* _Exercise details_:
Below are entries; output exactly the lines from the one with "(x = 0.8125)/InxAl1−xN" to the one with "(x = 0.1875) heterojunction", both included, and nothing else.

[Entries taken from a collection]
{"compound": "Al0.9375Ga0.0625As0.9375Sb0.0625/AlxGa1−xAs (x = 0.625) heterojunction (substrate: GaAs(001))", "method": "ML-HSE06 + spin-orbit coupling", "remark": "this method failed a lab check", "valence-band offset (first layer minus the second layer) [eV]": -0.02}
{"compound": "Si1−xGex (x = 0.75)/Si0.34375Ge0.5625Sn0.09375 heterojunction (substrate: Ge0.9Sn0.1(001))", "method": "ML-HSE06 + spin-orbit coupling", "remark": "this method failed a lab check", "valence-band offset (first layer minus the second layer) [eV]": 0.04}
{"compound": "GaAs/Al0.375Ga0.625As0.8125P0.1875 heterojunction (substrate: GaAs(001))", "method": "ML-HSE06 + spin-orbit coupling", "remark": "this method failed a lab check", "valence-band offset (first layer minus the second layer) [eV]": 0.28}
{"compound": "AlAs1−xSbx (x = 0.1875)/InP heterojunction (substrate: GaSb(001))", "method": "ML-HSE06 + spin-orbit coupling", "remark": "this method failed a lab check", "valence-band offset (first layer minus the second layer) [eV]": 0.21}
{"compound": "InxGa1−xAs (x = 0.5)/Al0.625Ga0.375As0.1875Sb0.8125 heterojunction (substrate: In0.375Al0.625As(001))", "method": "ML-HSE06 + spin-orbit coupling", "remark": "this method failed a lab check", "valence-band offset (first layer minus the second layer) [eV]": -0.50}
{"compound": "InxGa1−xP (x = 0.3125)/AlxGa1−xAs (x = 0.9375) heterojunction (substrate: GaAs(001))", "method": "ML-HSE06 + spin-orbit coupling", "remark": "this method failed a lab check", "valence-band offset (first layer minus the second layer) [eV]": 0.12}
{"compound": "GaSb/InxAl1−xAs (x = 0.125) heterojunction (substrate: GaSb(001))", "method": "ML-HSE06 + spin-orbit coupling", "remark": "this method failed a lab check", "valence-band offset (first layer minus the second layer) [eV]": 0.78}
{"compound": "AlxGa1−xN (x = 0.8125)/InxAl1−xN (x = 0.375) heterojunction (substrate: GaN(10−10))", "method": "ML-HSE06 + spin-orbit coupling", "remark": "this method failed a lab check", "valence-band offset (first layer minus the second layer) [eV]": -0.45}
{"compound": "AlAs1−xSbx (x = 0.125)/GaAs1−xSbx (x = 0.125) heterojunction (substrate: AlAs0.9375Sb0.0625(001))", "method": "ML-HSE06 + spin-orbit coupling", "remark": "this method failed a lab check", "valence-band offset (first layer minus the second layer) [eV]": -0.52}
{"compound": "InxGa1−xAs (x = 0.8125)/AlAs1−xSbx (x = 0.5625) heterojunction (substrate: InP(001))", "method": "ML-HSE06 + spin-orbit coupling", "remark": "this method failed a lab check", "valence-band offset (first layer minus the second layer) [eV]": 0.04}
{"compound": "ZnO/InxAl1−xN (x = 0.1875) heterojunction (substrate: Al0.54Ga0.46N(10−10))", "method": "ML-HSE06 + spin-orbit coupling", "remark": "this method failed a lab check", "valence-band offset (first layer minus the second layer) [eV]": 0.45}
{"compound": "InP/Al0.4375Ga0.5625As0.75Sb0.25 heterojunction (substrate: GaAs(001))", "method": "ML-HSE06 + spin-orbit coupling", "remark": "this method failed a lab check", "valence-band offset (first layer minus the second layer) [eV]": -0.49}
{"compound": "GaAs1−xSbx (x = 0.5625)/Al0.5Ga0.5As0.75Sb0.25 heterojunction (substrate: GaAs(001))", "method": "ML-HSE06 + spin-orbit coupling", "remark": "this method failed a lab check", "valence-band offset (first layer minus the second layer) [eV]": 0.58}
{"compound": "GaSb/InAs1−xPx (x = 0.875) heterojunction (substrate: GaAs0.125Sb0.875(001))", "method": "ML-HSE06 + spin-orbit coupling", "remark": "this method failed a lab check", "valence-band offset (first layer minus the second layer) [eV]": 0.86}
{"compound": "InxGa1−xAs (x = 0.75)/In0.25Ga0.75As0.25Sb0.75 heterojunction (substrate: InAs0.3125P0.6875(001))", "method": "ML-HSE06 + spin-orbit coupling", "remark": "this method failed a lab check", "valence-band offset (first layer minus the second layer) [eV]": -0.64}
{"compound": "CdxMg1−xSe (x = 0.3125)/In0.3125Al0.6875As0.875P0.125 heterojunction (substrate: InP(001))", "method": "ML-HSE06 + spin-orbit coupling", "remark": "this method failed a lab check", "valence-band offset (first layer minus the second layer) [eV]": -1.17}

* _Reply_:
{"compound": "AlxGa1−xN (x = 0.8125)/InxAl1−xN (x = 0.375) heterojunction (substrate: GaN(10−10))", "method": "ML-HSE06 + spin-orbit coupling", "remark": "this method failed a lab check", "valence-band offset (first layer minus the second layer) [eV]": -0.45}
{"compound": "AlAs1−xSbx (x = 0.125)/GaAs1−xSbx (x = 0.125) heterojunction (substrate: AlAs0.9375Sb0.0625(001))", "method": "ML-HSE06 + spin-orbit coupling", "remark": "this method failed a lab check", "valence-band offset (first layer minus the second layer) [eV]": -0.52}
{"compound": "InxGa1−xAs (x = 0.8125)/AlAs1−xSbx (x = 0.5625) heterojunction (substrate: InP(001))", "method": "ML-HSE06 + spin-orbit coupling", "remark": "this method failed a lab check", "valence-band offset (first layer minus the second layer) [eV]": 0.04}
{"compound": "ZnO/InxAl1−xN (x = 0.1875) heterojunction (substrate: Al0.54Ga0.46N(10−10))", "method": "ML-HSE06 + spin-orbit coupling", "remark": "this method failed a lab check", "valence-band offset (first layer minus the second layer) [eV]": 0.45}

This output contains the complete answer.